=== TASK STATEMENT ===
Copy, word for word, the lines of the entries below between the one with "the gas-phase reaction Mg(EtCp)2" and the one with "the gas-phase reaction Se(OMe)2", inclusive, and leave out everything else.
DATASET CONTENT section start
the gas-phase reaction Ru(EtCp)Me(CO)2 + NH3 → Ru(EtCp)(NH2)(CO)2 + CH4 was studied in transition-state theory on PBE0-D3(BJ) (remark: not checked against measurements; the barrier from the reactants' complex may be much higher), where its decadic logarithm of the rate per molecule (s⁻¹) at T = 200 °C with 100 Pa of the co-reactant equals -21.8, its decadic logarithm of the rate per molecule (s⁻¹) at T = 300 °C with 100 Pa of the co-reactant equals -17.5 and its decadic logarithm of the rate per molecule (s⁻¹) at T = 400 °C with 100 Pa of the co-reactant equals -14.5.
the gas-phase reaction Ru(EtCp)(dmpd) + HF → Ru(dmpd)F + EtCpH (dmpd: 2,4-dimethylpentadienyl) was studied in transition-state theory on ωB97M-V//PBE0-D3(BJ) (remark: not checked against measurements; the saddle lies below the separated products; the barrier from the reactants' complex may be much higher), where its decadic logarithm of the rate per molecule (s⁻¹) at T = 200 °C with 100 Pa of the co-reactant equals -13.3, its decadic logarithm of the rate per molecule (s⁻¹) at T = 300 °C with 100 Pa of the co-reactant equals -10.1 and its decadic logarithm of the rate per molecule (s⁻¹) at T = 400 °C with 100 Pa of the co-reactant equals -8.2.
the gas-phase reaction Si3H8 + HF → SiH(SiH3)2F + H2 was studied in transition-state theory on r²SCAN-D4//PBE0-D3(BJ) (remark: not checked against measurements; the barrier from the reactants' complex may be much higher), where its decadic logarithm of the rate per molecule (s⁻¹) at T = 200 °C with 100 Pa of the co-reactant equals -9.7, its decadic logarithm of the rate per molecule (s⁻¹) at T = 300 °C with 100 Pa of the co-reactant equals -7.5 and its decadic logarithm of the rate per molecule (s⁻¹) at T = 400 °C with 100 Pa of the co-reactant equals -5.9.
the gas-phase reaction Mg(EtCp)2 + HF → Mg(EtCp)F + EtCpH was studied in transition-state theory on ωB97M-V//PBE0-D3(BJ) (remark: not checked against measurements; the saddle lies below the separated products; the reactants first form a complex; the barrier from the reactants' complex may be much higher), where its decadic logarithm of the rate per molecule (s⁻¹) at T = 200 °C with 100 Pa of the co-reactant equals 6.0, its decadic logarithm of the rate per molecule (s⁻¹) at T = 300 °C with 100 Pa of the co-reactant equals 5.5 and its decadic logarithm of the rate per molecule (s⁻¹) at T = 400 °C with 100 Pa of the co-reactant equals 5.1.
the gas-phase reaction Se(OMe)2 + NH3 → Se(NH2)(OMe) + MeOH was studied in transition-state theory on ωB97M(2)//PBE0-D3(BJ) (remark: not checked against measurements; the barrier from the reactants' complex may be much higher), where its decadic logarithm of the rate per molecule (s⁻¹) at T = 200 °C with 100 Pa of the co-reactant equals -13.4, its decadic logarithm of the rate per molecule (s⁻¹) at T = 300 °C with 100 Pa of the co-reactant equals -10.6 and its decadic logarithm of the rate per molecule (s⁻¹) at T = 400 °C with 100 Pa of the co-reactant equals -8.7.
Within transition-state theory on ωB97M-V//PBE0-D3(BJ), the gas-phase reaction HfCp(NMe2)3 + HF → HfCpF(NMe2)2 + HNMe2 (remark: not checked against measurements; the reactants first form a complex; the barrier from the reactants' complex may be much higher) is found to have a decadic logarithm of the rate per molecule (s⁻¹) at T = 300 °C with 100 Pa of the co-reactant of 6.2 and a decadic logarithm of the rate per molecule (s⁻¹) at T = 400 °C with 100 Pa of the co-reactant of 5.5.
the gas-phase reaction Mo(thd)3 + H2 → MoH(thd)2 + Hthd (thd: 2,2,6,6-tetramethyl-3,5-heptanedionato) was studied in transition-state theory on PBE0-D3(BJ) (remark: not checked against measurements; the saddle lies below the separated products; oxidative addition wasn't searched), where its decadic logarithm of the rate per molecule (s⁻¹) at T = 200 °C with 100 Pa of the co-reactant equals -10.0, its decadic logarithm of the rate per molecule (s⁻¹) at T = 300 °C with 100 Pa of the co-reactant equals -7.6 and its decadic logarithm of the rate per molecule (s⁻¹) at T = 400 °C with 100 Pa of the co-reactant equals -5.9.
the gas-phase reaction Co(acac)3 + H2O → Co(OH)(acac)2 + Hacac (acac: acetylacetonato) was studied in transition-state theory on ωB97M-V (remark: not checked against measurements; the saddle lies below the separated products; a ground state's spin is unsure; the products need a change of spin; the barrier from the reactants' complex may be much higher), where its decadic logarithm of the rate per molecule (s⁻¹) at T = 200 °C with 100 Pa of the co-reactant equals -9.6, its decadic logarithm of the rate per molecule (s⁻¹) at T = 300 °C with 100 Pa of the co-reactant equals -7.4 and its decadic logarithm of the rate per molecule (s⁻¹) at T = 400 °C with 100 Pa of the co-reactant equals -5.9.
DATASET CONTENT section end
=== EXERCISE SOLUTION ===
the gas-phase reaction Mg(EtCp)2 + HF → Mg(EtCp)F + EtCpH was studied in transition-state theory on ωB97M-V//PBE0-D3(BJ) (remark: not checked against measurements; the saddle lies below the separated products; the reactants first form a complex; the barrier from the reactants' complex may be much higher), where its decadic logarithm of the rate per molecule (s⁻¹) at T = 200 °C with 100 Pa of the co-reactant equals 6.0, its decadic logarithm of the rate per molecule (s⁻¹) at T = 300 °C with 100 Pa of the co-reactant equals 5.5 and its decadic logarithm of the rate per molecule (s⁻¹) at T = 400 °C with 100 Pa of the co-reactant equals 5.1.
the gas-phase reaction Se(OMe)2 + NH3 → Se(NH2)(OMe) + MeOH was studied in transition-state theory on ωB97M(2)//PBE0-D3(BJ) (remark: not checked against measurements; the barrier from the reactants' complex may be much higher), where its decadic logarithm of the rate per molecule (s⁻¹) at T = 200 °C with 100 Pa of the co-reactant equals -13.4, its decadic logarithm of the rate per molecule (s⁻¹) at T = 300 °C with 100 Pa of the co-reactant equals -10.6 and its decadic logarithm of the rate per molecule (s⁻¹) at T = 400 °C with 100 Pa of the co-reactant equals -8.7.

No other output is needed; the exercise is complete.